• _Exercise directions_
Check each line of the data for "energy", and copy the ones that have it.

┌──

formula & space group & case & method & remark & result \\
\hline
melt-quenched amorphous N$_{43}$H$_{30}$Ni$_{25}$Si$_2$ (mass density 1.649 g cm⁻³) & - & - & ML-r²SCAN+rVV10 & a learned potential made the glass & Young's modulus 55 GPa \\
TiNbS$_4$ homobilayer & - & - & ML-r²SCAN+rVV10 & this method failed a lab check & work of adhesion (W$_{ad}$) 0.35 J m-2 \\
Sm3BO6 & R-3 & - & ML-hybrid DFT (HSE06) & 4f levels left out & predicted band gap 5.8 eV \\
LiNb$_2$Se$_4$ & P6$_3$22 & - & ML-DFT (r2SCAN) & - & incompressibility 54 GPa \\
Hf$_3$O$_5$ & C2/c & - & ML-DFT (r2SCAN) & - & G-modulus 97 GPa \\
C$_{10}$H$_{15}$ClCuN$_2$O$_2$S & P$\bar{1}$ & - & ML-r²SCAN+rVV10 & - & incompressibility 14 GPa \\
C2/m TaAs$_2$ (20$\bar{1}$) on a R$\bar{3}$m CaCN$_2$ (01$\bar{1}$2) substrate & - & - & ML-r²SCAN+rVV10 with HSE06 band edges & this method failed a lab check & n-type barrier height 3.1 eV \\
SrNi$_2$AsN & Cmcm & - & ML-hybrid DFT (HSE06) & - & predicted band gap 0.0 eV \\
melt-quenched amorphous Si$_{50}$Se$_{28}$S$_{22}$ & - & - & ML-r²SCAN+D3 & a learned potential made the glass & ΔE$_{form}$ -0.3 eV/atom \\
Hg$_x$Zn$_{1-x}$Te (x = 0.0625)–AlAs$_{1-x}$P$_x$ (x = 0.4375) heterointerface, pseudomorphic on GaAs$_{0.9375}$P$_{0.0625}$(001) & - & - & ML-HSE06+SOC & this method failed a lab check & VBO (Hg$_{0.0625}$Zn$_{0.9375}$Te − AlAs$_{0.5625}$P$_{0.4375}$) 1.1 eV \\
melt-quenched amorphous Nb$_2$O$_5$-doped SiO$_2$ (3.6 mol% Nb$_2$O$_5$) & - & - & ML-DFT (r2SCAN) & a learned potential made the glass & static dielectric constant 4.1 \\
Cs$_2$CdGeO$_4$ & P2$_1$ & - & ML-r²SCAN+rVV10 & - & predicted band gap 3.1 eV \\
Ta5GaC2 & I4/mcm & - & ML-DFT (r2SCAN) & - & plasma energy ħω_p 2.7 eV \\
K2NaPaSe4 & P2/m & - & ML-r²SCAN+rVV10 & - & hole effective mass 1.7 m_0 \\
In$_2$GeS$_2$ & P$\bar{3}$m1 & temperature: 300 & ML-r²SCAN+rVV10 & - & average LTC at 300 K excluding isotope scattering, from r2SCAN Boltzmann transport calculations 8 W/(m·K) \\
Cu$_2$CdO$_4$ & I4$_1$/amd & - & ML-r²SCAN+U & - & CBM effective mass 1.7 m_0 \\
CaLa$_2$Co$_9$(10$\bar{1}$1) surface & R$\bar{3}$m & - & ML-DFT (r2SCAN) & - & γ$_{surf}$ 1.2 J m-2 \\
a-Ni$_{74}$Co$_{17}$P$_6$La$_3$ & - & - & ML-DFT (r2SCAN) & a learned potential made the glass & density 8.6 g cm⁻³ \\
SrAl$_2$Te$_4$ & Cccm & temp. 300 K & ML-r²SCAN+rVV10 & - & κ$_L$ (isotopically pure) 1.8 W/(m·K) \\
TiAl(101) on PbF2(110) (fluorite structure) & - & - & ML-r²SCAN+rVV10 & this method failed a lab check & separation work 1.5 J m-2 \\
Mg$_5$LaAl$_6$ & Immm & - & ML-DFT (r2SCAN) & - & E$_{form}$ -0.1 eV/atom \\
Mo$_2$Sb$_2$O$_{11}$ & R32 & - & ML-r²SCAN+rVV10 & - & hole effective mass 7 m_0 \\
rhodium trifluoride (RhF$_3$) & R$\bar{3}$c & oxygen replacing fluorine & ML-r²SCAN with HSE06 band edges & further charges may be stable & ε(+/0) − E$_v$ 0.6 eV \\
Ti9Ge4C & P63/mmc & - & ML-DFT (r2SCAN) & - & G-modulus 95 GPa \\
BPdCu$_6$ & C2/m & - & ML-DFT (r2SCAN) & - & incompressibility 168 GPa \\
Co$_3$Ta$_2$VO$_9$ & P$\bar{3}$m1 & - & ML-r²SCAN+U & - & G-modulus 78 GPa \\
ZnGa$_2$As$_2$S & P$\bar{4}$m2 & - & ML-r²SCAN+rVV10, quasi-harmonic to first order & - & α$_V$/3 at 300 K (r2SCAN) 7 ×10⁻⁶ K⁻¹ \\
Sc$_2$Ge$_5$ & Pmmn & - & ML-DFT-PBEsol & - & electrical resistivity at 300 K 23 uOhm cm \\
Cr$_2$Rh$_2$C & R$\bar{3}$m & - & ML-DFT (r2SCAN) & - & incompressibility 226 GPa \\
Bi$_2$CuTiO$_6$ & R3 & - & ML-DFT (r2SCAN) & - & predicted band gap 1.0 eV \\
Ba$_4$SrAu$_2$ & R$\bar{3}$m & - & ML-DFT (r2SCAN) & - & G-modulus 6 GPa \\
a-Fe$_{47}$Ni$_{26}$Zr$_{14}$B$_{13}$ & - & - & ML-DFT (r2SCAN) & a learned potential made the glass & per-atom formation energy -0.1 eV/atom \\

└──

• _Result of the exercise_
Ta5GaC2 & I4/mcm & - & ML-DFT (r2SCAN) & - & plasma energy ħω_p 2.7 eV \\
a-Fe$_{47}$Ni$_{26}$Zr$_{14}$B$_{13}$ & - & - & ML-DFT (r2SCAN) & a learned potential made the glass & per-atom formation energy -0.1 eV/atom \\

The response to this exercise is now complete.